### The problem
Only the number is needed: how many lines of the entries below contain the word "hexagonal".

Source data
===
formula  space group  case  theory  remark  result
amorphous SiO2 covered by La3Pt  -  -  ML-DFT (r2SCAN)  a learned potential made the glass  unrelaxed work of adhesion 2.8 J m⁻²
orthorhombic RbNaCoMnSe3  Pccn, #56  Rb-on-Mn antisite defect  ML-hybrid DFT (HSE06)  further charges may be stable  trap level E_t − E_v (+/0) 0.3 eV
Pt2Si on 4H-SiC(000-1)  -  -  ML-r²SCAN with HSE06 band edges  this method failed a lab check  electron injection barrier 1.2 eV
WS2 monolayer channel with an amorphous ScO1.29N0.14 dielectric  -  -  ML-r²SCAN with hybrid band edges  a learned potential made the glass; this method failed a lab check  electron injection barrier 2.3 eV
YAu on Si(110), with segregated Sb  -  -  ML-DFT (r2SCAN)  -  areal energy density of the interface 0.3 J m⁻²
InP3/ZnO (000-1) contact  -  -  ML-DFT (r2SCAN)  -  areal energy density of the interface 0.6 J m⁻²
rhombohedral Mn2Se3  R-3, #148  -  ML-DFT (r2SCAN)  -  G-modulus 26 GPa
rhombohedral GeNb2O7  R32, #155  -  ML-r²SCAN+rVV10, averaged at 300 K  -  avg. m_h* 4 m_e
hexagonal Ca5(PO4)3Cl  P63/m, #176  at 300 K  ML-DFT (r2SCAN)  -  phonon thermal conductivity of the isotopically pure crystal 1.4 W/(m K)
amorphous ZrO2 covered by Ca3Y  -  -  ML-DFT (r2SCAN)  a learned potential made the glass; this method failed a lab check  effective workfunction Φ_eff 3.5 eV
cubic Sr3N2  Ia-3, #206  -  ML-DFT (r2SCAN)  -  electron effective mass m* 0.27 m_e
rhombohedral RbNdS2 (10-14)/zircon-type CaCrO4 (100) heterointerface  -  -  ML-r²SCAN+rVV10 with HSE06 band edges  4f levels left out  valence band lineup (RbNdS2 measured from CaCrO4) 2.7 eV
In2CeF6  Fm-3m  -  ML-DFT (r2SCAN)  -  estimated band gap 0.8 eV
monoclinic Cu2CdSnSe3S  Cm, #8  Mg atom occupying a Cu lattice site  ML-r²SCAN with HSE06 band edges  further charges may be stable  trap level E_t − E_v (+/0) 0.7 eV
tetragonal Ta2Ni (110) deposited on orthorhombic Si2N2O (010), lattice match 2  -  -  ML-r²SCAN+rVV10 with HSE06 band edges  this method failed a lab check  electron injection barrier 3.6 eV
orthorhombic LiSn(HPO4)F  Pnma, #62  -  ML-r²SCAN+rVV10  -  electron effective mass m* 1.1 m_e
hexagonal Nb5N6 (0001) grown on Sc2SbP (001) (P-4m2) [zincblende (100)]  -  -  ML-r²SCAN+rVV10  this method failed a lab check  work of separation W_sep 1.6 J m⁻²
tetragonal MgSnAs2(001) surface  P-4m2, #115  -  ML-DFT (r2SCAN)  -  γ_surf 0.7 J m⁻²
orthorhombic Ca3AsN  Pnma, #62  at 300 K  ML-r²SCAN+rVV10  -  phonon thermal conductivity of the isotopically pure crystal 2.8 W/(m K)
monoclinic Co4AuSe8  Cc, #9  -  ML-hybrid DFT (HSE06)  -  estimated band gap 0.0 eV
monoclinic CaHfGeO5(100) surface  C2/c, #15  from the bulk band edges  ML-hybrid DFT (HSE06)  -  ionisation energy 8.0 eV
Mo2(PO4)3  P-1  -  ML-DFT (r2SCAN)  -  static dielectric constant ε_0 9
CePdGe  Pnma  (001) surface  ML-RPBE  -  RPBE-calculated carbon adsorption energy ΔE_C* 2.5 eV
tetragonal Mo5Si3 (101) grown on tetragonal PtO2 (110)  -  -  ML-r²SCAN+rVV10  this method failed a lab check  work of separation W_sep 4.1 J m⁻²
rhombohedral Co2GaRh3Se2S6  R-3m, #166  -  ML-r²SCAN+rVV10  -  estimated band gap 0.4 eV
orthorhombic Ca2LaGaTe5  Cmc21, #36  -  ML-r²SCAN+rVV10  -  electron effective mass m* 0.3 m_e
monoclinic YAl3N4  Cm, #8  Al vacancy, in the growth that favours it most  ML-r²SCAN with HSE06 band edges  further charges may be stable  defect formation energy at mid-gap 4.2 eV
Co8Sb3P3S2  P-6m2  -  ML-DFT (r2SCAN)  without LO-TO splitting  highest Γ-point phonon frequency 441 cm-1
triclinic Fe4Mo3WO12  P-1, #2  -  ML-r²SCAN+U  -  electron effective mass m* 6 m_e
hexagonal MgBe3VBN3(10-10) surface  P63/mmc, #194  -  ML-RPBE  -  RPBE-calculated hydrogen adsorption energy ΔE_H* -0.4 eV
two-layer CuC2AsH2I  -  -  ML-r²SCAN+rVV10  this method failed a lab check  ideal work of separation 0.25 J m⁻²
SiGe channel with an amorphous Ta0.7Tb0.3O2.2 dielectric  -  -  ML-r²SCAN with hybrid band edges  a learned potential made the glass; this method failed a lab check; 4f levels left out  electron injection barrier 1.4 eV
Properties predicted by machine learning for known or invented materials (not first-principles results)

Calculations on glassy Si₁₃Te₈₀Y₇ with ML-r²SCAN+rVV10 (remark: a learned potential made the glass) yield a gravimetric density of 5.14 g cm⁻³. Calculations on Ga₂Sr₃P₄ (No. 62) (temperature: 300) with ML-r²SCAN yield a r2SCAN-BTE orientationally averaged lattice thermal conductivity at 300 K in the isotopically pure limit of 2.43 W/(m K). Calculations on Co₂Nd₅B₆ (No. 166) with ML-r²SCAN yield a modulus of elasticity in shear of 61 GPa. With ML-r²SCAN+rVV10, we obtain for the Mg₂BaSeO₂ (0 4 -1) surface (No. 1) an ionization potential of 4.28 eV. Calculations on MgBa₄F₁₀ (No. 87) with ML-r²SCAN yield a static dielectric constant ε0 of 9.9. With ML-r²SCAN with HSE06's shift, we obtain for amorphous Ta78Al22 oxide (remark: a learned potential made the glass; this method failed a lab check) an estimated Tauc optical gap of 4.76 eV. With ML-r²SCAN, we obtain for NiGeTe (No. 198) an estimated bandgap of 0.00 eV. Calculations on the neutral nitrogen vacancy (V_N) in Hf₄Ca₃N₈ (No. 166) (N-rich) with ML-r²SCAN yield a formation enthalpy of -0.63 eV. With ML-r²SCAN+rVV10 with HSE06 band edges, we obtain for a cubic CaF₂(111)/tetragonal SnF₄(001) heterostructure a valence band offset ΔEv (positive if lower in SnF₄) of 2.85 eV. Calculations on Zn₂₁Pd₅ (No. 42) with ML-r²SCAN yield a ħω_p of 5.93 eV. Calculations on In0.0625Ga0.9375As0.5625Sb0.4375/In0.5Al0.25Ga0.25As on GaSb(001) with ML-HSE06+SOC (remark: this method failed a lab check) yield a conduction band offset ΔEc (positive if lower in In₀.₀₆₂₅Ga₀.₉₃₇₅As₀.₅₆₂₅Sb₀.₄₃₇₅) of -0.03 eV. With ML-r²SCAN+rVV10 with HSE06 band edges, we obtain for Fm-3m Ag(111) on Ia-3 Sc2O3(100) (remark: this method failed a lab check) an n-type Schottky barrier height of 2.41 eV. Calculations on the Co₄LuB (10-10) surface (No. 191) with ML-RPBE yield an E_ads(H) from RPBE of -0.75 eV. Calculations on BaBF₅ (No. 31) with ML-r²SCAN yield a high-frequency dielectric constant ε∞ (r2SCAN) of 2.09. Calculations on a monoclinic Bi₂Se₃O₁₀(100)/tetragonal SrMoO₄(001) heterostructure with ML-r²SCAN+rVV10 with HSE06 band edges yield a valence band offset ΔEv (positive if lower in SrMoO₄) of -0.12 eV. With ML-r²SCAN+U, we obtain for Na3CoF6 (P21/c) (remark: without LO-TO splitting) a maximum zone-center phonon frequency (no LO-TO splitting) of 545 cm-1. Calculations on Ga₂RuPd₆Mn₃Sc₆ (No. 12) with ML-r²SCAN yield an incompressibility of 120 GPa. Calculations on the V₅Sb₃P₄O₂₉ (2 1 1) surface (No. 217) (from the bulk band edges) with ML-HSE yield an ionization potential of 9.13 eV. With ML-r²SCAN+rVV10 on a learned potential's paths, we obtain for Ca migration by the interstitial mechanism in Ca5Sn2P6 (Pbam) (charge: 2, path: the easiest) a diffusion barrier of 0.78 eV. With ML-r²SCAN, we obtain for FeSb in contact with ZrO₂, interfacial oxygen 2 nm⁻² (remark: a learned potential made the glass; this method failed a lab check) an effective workfunction Φ_eff of 4.71 eV. With ML-r²SCAN+rVV10, we obtain for Sr₇CsSb₃Te₃ (No. 146) an incompressibility of 30.0 GPa. With ML-r²SCAN+rVV10, we obtain for the (001) surface of Tl2Sc2NpS6 (C2/m) a surface energy of 0.26 J m-2. Calculations on CrCaBa₂N₄ (No. 59) with ML-r²SCAN yield a modulus of elasticity in shear of 32.1 GPa. With ML-r²SCAN and r²SCAN+rVV10, we obtain for Ba3SmInS6 (R-3c) an ion-clamped dielectric constant of 5.39. Calculations on La2Au3Al4Ge (P-4m2) with ML-r²SCAN yield an enthalpy of formation of -0.77 eV per atom. With ML-r²SCAN with HSE06's shift, we obtain for amorphous Al52Nb42Co6 oxide (remark: a learned potential made the glass; this method failed a lab check) an estimated Tauc optical gap of 4.31 eV. With ML-r²SCAN, we obtain for the IrLa₂ (1 1 2) surface (No. 62) a work function Φ of 2.78 eV. With ML-HSE, we obtain for amorphous Si46Ti43Al6Sc5 oxide (remark: a learned potential made the glass) an estimated electronic band gap taking tail states into account of 4.42 eV. Calculations on Sr₆AsC (No. 12) with ML-r²SCAN+rVV10 yield a ħω_p of 1.76 eV. Calculations on a dilute Cu solute in Ag (Fm-3m) with ML-r²SCAN yield a solution energy relative to the elemental solute of 0.42 eV. With ML-r²SCAN with hybrid band edges, we obtain for the interface between La₀.₆Ga₀.₄O₁.₅ and 4H-SiC (remark: a learned potential made the glass; this method failed a lab check) a conduction-band offset ΔEc (barrier for electrons) of 0.11 eV. Calculations on a HfPd₃/Si(111) stack, with interfacial H with ML-r²SCAN with HSE06 band edges (remark: this method failed a lab check) yield an n-type Schottky barrier height of 0.61 eV.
===
### Result
3